Problem to solve »
Set down the whole listing verbatim.

Information provided »
-- Opening Marker --

Calculated properties

Cs<sub>2</sub>CdTe<sub>2</sub> (Ibam, No. 72) by r2SCAN meta-GGA -> cell volume per atom 47 Å³/atom
La3Au3BiSbPH3 (R3) by PBEsol+D3 -> cell volume per atom 19 Å³/atom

-- Closing Marker --

Your solution »
Calculated properties

Cs<sub>2</sub>CdTe<sub>2</sub> (Ibam, No. 72) by r2SCAN meta-GGA -> cell volume per atom 47 Å³/atom
La3Au3BiSbPH3 (R3) by PBEsol+D3 -> cell volume per atom 19 Å³/atom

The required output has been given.